◆ **Aim of the exercise**
Check every line of the entries below for the word "When", and copy the ones that have it.

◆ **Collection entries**
= Beginning of Section =

DFT results

When BaPdO3 (P63/mmc) is calculated with PBE, the E_form is -1.45 eV/atom.
When Mn5Rh7Sb2 (R-3m, no. 166) is calculated with r2SCAN+rVV10, the E_form is -0.53 eV/atom.
We ran r²SCAN on ThOs2B2 (Fddd, no. 70) and found that its E_form is -0.57 eV/atom.
When Cr2Si4O11 (R3) is calculated with r2SCAN+U, the E_form is -2.87 eV/atom.
We ran PBE on LiBa2IO6 (Fm-3m, no. 225) and found that its E_form is -1.80 eV/atom.
We ran r²SCAN on CaCu3Cr4O12 (Im-3, no. 204) and found that its E_form is -1.90 eV/atom.
We ran r²SCAN on ReCoGa4 (F222) and found that its E_form is -0.09 eV/atom.
We ran HSEsol on KAu5S4 (I4/m) and found that its E_form is -0.23 eV/atom.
Computed values

ordered Cd0.2Zn0.8Se0.8S0.2 (Imm2)
functional: DFT-r2SCAN
lattice thermal conductivity in its best direction at 300 K by the Boltzmann equation in r2SCAN: 11.04 W/(m K)
rise in the lattice thermal conductivity in r2SCAN at 300 K with one isotope of each element: 3.15 %

NiRhB (Pnma), (201)-oriented surface, ISPIN = 1
functional: DFT-r2SCAN
surface energy: 2.41 J/m²

NiRu3Al4 (Im-3m)
functional: DFT-r2SCAN
volume: 12.9 Å³ per atom

PrCrSe3 (Pnma)
functional: r2SCAN+rVV10
remark: 4f moments left out
largest atomic moment: 2.88 μB
magnetisation: 0.00 T
lead of parallel spins over the best other order: -11 meV per magnetic atom

NaInS2 (R-3m)
functional: DFT-HSE06
calculated least direct gap: 3.05 eV

Mg2ZnSeS2 (Cmc2_1)
functional: DFT-r2SCAN
electronic permittivity by r2SCAN: 4.44

SrCoF5 (P2_1/c)
functional: r2SCAN+U
volume: 13.1 Å³ per atom

Y2RuGa4Si2 (I4/mmm)
functional: DFT-r2SCAN
resistivity at 300 K: 42.5 μΩ cm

= End of Section =

◆ **Result**
When BaPdO3 (P63/mmc) is calculated with PBE, the E_form is -1.45 eV/atom.
When Mn5Rh7Sb2 (R-3m, no. 166) is calculated with r2SCAN+rVV10, the E_form is -0.53 eV/atom.
When Cr2Si4O11 (R3) is calculated with r2SCAN+U, the E_form is -2.87 eV/atom.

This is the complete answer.